**Exercise aim**. Only an exact copy of the records below will serve as the answer.

------------------------------------------------------------

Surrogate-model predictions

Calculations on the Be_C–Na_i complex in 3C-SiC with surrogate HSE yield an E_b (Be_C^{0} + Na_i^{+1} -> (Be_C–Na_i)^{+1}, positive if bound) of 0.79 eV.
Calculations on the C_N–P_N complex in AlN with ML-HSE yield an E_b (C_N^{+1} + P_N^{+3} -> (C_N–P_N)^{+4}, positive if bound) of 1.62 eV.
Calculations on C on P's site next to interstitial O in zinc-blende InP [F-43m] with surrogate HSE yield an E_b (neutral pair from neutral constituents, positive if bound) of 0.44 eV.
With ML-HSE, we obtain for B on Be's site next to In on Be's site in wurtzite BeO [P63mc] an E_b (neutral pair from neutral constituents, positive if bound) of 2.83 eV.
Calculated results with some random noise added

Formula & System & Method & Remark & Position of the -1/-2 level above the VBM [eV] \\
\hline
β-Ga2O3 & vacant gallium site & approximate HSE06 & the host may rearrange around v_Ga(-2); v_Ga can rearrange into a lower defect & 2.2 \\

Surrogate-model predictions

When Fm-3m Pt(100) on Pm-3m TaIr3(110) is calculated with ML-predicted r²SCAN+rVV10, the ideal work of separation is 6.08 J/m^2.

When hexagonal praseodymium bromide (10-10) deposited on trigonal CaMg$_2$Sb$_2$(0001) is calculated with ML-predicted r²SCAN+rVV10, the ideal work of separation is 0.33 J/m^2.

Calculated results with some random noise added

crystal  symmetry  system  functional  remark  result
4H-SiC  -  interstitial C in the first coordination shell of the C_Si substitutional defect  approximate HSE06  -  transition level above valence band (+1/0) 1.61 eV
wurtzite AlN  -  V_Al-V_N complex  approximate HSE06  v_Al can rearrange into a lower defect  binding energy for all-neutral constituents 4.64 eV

------------------------------------------------------------

**Expected answer**.
Surrogate-model predictions

Calculations on the Be_C–Na_i complex in 3C-SiC with surrogate HSE yield an E_b (Be_C^{0} + Na_i^{+1} -> (Be_C–Na_i)^{+1}, positive if bound) of 0.79 eV.
Calculations on the C_N–P_N complex in AlN with ML-HSE yield an E_b (C_N^{+1} + P_N^{+3} -> (C_N–P_N)^{+4}, positive if bound) of 1.62 eV.
Calculations on C on P's site next to interstitial O in zinc-blende InP [F-43m] with surrogate HSE yield an E_b (neutral pair from neutral constituents, positive if bound) of 0.44 eV.
With ML-HSE, we obtain for B on Be's site next to In on Be's site in wurtzite BeO [P63mc] an E_b (neutral pair from neutral constituents, positive if bound) of 2.83 eV.
Calculated results with some random noise added

Formula & System & Method & Remark & Position of the -1/-2 level above the VBM [eV] \\
\hline
β-Ga2O3 & vacant gallium site & approximate HSE06 & the host may rearrange around v_Ga(-2); v_Ga can rearrange into a lower defect & 2.2 \\

Surrogate-model predictions

When Fm-3m Pt(100) on Pm-3m TaIr3(110) is calculated with ML-predicted r²SCAN+rVV10, the ideal work of separation is 6.08 J/m^2.

When hexagonal praseodymium bromide (10-10) deposited on trigonal CaMg$_2$Sb$_2$(0001) is calculated with ML-predicted r²SCAN+rVV10, the ideal work of separation is 0.33 J/m^2.

Calculated results with some random noise added

crystal  symmetry  system  functional  remark  result
4H-SiC  -  interstitial C in the first coordination shell of the C_Si substitutional defect  approximate HSE06  -  transition level above valence band (+1/0) 1.61 eV
wurtzite AlN  -  V_Al-V_N complex  approximate HSE06  v_Al can rearrange into a lower defect  binding energy for all-neutral constituents 4.64 eV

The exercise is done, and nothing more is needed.